**Task statement:**
Pick out each line in these entries that contains the string "charge".

**Records from a collection:**
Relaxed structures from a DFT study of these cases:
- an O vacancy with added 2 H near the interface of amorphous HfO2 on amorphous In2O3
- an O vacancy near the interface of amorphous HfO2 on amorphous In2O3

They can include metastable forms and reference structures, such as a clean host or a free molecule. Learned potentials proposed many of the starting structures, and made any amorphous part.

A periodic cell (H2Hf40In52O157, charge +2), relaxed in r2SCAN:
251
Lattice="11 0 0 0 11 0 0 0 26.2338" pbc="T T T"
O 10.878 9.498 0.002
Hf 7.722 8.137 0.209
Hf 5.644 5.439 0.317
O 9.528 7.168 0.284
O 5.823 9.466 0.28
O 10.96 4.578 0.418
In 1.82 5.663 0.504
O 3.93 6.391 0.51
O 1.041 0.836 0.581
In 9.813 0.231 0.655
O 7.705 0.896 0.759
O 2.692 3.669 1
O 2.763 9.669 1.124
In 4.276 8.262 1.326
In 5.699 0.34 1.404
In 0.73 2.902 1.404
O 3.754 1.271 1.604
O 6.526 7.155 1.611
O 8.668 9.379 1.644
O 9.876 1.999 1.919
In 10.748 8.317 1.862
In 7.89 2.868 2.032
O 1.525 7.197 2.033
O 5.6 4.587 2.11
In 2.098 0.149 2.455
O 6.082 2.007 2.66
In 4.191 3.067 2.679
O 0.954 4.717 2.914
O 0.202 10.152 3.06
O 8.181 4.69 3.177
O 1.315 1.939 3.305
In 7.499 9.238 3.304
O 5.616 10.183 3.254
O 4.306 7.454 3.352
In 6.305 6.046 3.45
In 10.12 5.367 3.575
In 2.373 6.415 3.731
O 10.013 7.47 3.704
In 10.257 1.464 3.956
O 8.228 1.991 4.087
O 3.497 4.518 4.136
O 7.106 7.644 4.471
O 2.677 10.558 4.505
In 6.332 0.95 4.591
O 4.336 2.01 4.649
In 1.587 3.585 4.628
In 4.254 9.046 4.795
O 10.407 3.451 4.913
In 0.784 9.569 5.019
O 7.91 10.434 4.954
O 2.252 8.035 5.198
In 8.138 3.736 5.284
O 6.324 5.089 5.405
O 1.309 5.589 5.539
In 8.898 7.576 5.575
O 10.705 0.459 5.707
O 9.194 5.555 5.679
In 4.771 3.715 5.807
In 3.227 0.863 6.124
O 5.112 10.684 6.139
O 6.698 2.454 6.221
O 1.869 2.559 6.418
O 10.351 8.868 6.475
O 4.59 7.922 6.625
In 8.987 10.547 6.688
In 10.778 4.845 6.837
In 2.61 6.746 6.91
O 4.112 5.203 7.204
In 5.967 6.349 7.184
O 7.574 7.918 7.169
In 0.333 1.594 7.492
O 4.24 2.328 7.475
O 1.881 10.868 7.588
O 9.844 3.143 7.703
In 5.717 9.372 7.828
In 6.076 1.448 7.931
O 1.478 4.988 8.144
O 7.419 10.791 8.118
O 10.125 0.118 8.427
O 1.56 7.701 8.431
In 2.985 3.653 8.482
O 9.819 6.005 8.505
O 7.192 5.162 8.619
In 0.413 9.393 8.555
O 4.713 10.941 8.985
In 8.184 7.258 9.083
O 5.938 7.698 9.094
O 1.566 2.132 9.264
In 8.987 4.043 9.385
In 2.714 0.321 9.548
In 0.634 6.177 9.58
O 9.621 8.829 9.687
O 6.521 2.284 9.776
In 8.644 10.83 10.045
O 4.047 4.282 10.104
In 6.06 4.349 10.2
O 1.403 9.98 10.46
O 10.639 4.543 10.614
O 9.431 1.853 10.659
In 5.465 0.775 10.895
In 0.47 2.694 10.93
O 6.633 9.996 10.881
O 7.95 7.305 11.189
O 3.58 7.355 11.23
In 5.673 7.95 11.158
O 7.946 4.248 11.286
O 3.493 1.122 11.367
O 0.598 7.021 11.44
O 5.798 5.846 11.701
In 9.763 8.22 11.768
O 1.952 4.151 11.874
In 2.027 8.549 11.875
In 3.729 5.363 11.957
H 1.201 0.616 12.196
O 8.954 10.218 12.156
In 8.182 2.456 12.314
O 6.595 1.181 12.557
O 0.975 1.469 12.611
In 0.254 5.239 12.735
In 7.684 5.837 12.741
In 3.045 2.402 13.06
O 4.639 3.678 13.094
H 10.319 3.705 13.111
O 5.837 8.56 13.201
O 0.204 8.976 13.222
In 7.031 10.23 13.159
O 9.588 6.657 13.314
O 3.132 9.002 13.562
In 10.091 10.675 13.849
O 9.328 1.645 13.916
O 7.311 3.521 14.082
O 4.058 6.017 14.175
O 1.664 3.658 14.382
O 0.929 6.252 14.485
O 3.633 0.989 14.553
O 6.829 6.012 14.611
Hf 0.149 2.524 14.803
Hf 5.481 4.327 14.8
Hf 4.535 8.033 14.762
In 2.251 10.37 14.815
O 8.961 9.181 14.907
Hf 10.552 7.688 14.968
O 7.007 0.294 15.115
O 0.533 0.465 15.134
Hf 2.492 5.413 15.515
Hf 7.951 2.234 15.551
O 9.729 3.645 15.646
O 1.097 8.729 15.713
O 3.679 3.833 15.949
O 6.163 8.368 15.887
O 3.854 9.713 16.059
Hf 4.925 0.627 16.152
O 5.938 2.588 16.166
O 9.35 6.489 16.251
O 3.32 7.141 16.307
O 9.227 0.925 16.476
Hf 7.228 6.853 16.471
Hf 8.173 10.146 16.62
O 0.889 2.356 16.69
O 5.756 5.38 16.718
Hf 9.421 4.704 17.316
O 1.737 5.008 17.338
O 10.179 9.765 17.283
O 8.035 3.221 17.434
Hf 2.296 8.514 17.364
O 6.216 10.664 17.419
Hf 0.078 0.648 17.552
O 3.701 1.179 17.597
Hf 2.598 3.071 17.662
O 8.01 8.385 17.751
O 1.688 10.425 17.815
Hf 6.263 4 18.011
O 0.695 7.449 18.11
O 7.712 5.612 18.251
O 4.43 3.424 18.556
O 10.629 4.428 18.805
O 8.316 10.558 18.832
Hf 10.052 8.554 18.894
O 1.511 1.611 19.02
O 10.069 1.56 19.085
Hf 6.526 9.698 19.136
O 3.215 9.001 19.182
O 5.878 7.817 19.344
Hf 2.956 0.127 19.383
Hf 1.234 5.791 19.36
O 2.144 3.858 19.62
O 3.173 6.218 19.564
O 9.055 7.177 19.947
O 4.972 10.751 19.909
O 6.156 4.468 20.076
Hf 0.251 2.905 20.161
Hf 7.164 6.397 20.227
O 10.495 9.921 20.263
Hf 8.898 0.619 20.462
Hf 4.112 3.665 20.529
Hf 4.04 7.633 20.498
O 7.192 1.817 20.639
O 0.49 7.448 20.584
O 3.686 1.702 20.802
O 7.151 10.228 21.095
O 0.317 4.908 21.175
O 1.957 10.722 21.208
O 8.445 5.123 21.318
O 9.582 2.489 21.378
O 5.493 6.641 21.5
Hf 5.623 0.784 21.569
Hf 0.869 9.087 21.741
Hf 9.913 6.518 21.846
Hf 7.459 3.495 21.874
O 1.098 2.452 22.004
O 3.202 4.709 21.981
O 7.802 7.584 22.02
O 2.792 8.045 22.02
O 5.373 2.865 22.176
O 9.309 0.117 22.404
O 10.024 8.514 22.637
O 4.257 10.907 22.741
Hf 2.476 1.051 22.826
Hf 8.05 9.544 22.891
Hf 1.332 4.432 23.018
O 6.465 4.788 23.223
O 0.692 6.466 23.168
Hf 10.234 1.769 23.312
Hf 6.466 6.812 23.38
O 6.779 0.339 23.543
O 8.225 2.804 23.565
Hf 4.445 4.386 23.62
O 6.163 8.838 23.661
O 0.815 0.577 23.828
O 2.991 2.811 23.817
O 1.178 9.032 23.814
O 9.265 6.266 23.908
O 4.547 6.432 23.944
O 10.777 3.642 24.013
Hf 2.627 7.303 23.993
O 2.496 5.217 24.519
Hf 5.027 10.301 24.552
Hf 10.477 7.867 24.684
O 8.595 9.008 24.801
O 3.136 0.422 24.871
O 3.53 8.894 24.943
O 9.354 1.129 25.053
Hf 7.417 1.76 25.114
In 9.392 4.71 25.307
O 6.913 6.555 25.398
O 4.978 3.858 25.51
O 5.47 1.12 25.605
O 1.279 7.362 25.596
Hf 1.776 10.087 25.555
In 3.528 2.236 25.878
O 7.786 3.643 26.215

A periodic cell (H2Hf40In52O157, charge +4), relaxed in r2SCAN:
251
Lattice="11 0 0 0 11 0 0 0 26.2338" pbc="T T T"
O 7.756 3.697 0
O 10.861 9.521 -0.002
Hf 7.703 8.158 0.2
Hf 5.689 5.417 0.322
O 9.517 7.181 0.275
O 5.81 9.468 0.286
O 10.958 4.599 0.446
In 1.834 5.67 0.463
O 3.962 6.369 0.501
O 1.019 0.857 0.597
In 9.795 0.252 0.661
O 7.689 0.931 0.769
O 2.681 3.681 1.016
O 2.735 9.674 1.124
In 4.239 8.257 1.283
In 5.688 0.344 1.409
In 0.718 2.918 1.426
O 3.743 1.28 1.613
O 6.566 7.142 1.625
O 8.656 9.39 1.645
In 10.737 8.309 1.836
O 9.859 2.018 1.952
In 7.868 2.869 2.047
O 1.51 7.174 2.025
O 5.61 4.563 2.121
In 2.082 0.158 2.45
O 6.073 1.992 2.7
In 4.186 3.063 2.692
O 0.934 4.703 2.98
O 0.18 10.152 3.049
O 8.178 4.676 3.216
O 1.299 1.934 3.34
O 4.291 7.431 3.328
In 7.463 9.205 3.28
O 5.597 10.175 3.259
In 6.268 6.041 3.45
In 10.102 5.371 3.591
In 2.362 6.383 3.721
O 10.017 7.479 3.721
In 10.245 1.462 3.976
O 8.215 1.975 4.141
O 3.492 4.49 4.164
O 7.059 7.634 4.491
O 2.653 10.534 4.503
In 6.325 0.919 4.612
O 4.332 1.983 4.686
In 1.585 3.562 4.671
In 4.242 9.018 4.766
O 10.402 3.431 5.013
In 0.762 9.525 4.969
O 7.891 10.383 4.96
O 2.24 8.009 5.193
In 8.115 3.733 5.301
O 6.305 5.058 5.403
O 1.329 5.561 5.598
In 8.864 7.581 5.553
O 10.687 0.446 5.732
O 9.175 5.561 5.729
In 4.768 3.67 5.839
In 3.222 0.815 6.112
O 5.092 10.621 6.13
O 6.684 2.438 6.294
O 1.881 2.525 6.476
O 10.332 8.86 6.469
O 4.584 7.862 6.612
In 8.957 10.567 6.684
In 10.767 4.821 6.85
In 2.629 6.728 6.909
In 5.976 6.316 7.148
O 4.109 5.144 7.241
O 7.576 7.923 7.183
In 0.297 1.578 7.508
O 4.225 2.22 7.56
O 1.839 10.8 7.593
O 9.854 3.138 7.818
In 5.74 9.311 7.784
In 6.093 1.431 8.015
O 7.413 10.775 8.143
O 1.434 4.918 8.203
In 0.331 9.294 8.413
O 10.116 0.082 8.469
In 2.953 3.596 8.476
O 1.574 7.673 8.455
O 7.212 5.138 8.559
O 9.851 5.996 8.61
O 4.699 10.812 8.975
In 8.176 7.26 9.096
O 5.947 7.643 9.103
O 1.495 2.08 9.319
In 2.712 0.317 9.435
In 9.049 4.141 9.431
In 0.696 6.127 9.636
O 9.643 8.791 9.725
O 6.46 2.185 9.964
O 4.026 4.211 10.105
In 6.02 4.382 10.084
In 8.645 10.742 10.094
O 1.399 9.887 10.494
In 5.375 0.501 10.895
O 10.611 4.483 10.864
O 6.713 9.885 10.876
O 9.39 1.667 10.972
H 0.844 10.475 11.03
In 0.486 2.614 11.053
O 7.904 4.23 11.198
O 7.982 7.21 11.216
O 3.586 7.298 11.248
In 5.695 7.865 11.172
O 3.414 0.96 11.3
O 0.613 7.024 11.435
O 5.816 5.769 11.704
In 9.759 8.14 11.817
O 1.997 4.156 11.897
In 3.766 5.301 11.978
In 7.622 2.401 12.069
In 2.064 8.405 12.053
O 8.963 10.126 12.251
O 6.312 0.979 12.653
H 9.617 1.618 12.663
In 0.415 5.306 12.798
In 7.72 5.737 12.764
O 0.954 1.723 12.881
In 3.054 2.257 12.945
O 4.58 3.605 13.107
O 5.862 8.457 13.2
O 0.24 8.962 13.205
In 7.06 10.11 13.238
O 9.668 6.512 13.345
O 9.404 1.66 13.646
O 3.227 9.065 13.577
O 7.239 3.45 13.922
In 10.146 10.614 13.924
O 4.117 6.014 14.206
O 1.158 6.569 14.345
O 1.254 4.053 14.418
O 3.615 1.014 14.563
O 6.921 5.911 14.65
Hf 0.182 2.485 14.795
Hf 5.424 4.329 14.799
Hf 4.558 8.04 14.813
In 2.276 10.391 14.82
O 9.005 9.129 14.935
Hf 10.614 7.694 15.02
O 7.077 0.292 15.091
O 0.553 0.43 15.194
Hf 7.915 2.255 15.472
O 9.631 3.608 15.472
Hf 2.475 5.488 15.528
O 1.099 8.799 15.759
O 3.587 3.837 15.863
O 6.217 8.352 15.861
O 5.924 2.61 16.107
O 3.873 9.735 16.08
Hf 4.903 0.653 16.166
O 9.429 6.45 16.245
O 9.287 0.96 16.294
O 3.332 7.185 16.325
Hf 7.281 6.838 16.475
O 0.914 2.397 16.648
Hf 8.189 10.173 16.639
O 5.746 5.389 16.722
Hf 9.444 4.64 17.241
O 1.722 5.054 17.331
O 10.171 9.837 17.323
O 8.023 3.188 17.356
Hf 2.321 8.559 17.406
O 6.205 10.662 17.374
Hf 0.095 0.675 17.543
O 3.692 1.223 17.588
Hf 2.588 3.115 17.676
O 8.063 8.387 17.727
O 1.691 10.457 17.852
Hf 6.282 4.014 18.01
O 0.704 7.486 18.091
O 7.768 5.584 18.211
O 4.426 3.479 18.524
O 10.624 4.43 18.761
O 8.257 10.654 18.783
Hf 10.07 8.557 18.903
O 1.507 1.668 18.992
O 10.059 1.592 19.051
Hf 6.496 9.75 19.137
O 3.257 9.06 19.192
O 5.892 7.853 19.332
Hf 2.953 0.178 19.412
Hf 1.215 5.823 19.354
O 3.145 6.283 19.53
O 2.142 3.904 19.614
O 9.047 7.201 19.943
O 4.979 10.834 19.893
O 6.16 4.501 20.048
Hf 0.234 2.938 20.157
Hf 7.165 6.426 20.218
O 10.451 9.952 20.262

**Completed exercise:**
A periodic cell (H2Hf40In52O157, charge +2), relaxed in r2SCAN:
A periodic cell (H2Hf40In52O157, charge +4), relaxed in r2SCAN:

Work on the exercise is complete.